**What the task asks**.
Lines holding the word "ionization" are the ones to copy from the data below.

[Collected data entries]
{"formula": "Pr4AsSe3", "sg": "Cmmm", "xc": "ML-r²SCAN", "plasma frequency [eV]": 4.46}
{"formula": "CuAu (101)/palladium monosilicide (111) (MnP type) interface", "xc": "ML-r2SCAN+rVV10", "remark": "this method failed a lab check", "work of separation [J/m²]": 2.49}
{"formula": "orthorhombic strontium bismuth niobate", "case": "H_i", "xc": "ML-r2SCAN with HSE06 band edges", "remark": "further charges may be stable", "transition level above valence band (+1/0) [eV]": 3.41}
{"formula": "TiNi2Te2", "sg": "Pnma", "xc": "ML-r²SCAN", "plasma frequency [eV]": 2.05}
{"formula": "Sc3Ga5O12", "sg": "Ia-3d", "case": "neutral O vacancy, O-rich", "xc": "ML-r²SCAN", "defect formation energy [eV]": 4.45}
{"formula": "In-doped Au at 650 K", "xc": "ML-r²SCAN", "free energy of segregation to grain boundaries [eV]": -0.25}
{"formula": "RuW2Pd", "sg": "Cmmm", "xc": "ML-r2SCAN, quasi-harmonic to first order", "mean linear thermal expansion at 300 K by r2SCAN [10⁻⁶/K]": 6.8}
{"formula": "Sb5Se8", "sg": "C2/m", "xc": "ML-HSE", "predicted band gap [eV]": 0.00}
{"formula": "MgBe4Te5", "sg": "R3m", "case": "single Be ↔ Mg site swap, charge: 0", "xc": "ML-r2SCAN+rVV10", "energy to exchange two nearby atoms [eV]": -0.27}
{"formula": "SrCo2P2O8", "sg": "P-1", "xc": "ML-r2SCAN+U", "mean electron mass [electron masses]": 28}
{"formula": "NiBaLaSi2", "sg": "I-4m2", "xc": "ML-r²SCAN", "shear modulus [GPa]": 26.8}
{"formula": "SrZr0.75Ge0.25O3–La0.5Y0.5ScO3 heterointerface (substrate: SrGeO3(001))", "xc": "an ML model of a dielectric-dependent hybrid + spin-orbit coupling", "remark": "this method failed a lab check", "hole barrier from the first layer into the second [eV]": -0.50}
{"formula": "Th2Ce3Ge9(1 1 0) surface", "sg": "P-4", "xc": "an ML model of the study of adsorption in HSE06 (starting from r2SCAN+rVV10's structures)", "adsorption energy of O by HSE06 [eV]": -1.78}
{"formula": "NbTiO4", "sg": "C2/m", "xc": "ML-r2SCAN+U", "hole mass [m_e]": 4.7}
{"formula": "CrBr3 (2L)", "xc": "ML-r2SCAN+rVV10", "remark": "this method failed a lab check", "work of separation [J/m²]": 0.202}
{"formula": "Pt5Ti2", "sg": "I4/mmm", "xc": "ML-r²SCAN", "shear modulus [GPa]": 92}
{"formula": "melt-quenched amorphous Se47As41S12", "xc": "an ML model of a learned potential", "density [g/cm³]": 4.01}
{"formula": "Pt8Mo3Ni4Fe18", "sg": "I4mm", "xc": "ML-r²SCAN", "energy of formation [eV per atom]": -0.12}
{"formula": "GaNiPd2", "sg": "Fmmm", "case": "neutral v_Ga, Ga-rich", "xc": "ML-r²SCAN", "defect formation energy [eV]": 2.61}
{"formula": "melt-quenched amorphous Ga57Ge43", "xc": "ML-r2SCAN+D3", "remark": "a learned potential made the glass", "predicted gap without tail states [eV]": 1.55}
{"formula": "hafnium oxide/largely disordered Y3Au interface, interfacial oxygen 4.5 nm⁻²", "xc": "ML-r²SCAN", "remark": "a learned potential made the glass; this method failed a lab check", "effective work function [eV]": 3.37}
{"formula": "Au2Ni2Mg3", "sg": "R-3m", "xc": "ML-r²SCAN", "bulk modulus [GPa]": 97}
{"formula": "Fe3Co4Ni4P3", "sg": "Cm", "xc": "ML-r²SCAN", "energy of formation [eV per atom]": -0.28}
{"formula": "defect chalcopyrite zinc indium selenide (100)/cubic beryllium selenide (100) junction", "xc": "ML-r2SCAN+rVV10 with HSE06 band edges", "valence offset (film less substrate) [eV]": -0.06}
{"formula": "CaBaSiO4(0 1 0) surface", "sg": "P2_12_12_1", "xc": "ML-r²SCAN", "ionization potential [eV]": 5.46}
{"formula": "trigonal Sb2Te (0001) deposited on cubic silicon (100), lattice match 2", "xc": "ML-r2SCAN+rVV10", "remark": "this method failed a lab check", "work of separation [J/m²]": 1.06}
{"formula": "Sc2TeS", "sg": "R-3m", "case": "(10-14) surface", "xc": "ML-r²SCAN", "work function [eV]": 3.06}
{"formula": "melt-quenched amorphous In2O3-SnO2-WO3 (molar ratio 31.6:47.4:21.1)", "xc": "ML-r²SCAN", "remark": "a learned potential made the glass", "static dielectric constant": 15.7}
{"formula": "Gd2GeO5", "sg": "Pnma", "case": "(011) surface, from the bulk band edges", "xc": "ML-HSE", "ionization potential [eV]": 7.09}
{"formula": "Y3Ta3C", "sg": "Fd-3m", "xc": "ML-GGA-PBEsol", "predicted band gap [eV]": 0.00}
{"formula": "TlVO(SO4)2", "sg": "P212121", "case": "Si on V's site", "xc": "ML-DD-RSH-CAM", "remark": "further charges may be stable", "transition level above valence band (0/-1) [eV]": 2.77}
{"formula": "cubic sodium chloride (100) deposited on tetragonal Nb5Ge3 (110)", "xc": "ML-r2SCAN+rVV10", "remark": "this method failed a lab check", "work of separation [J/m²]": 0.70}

**Answer section**.
{"formula": "CaBaSiO4(0 1 0) surface", "sg": "P2_12_12_1", "xc": "ML-r²SCAN", "ionization potential [eV]": 5.46}
{"formula": "Gd2GeO5", "sg": "Pnma", "case": "(011) surface, from the bulk band edges", "xc": "ML-HSE", "ionization potential [eV]": 7.09}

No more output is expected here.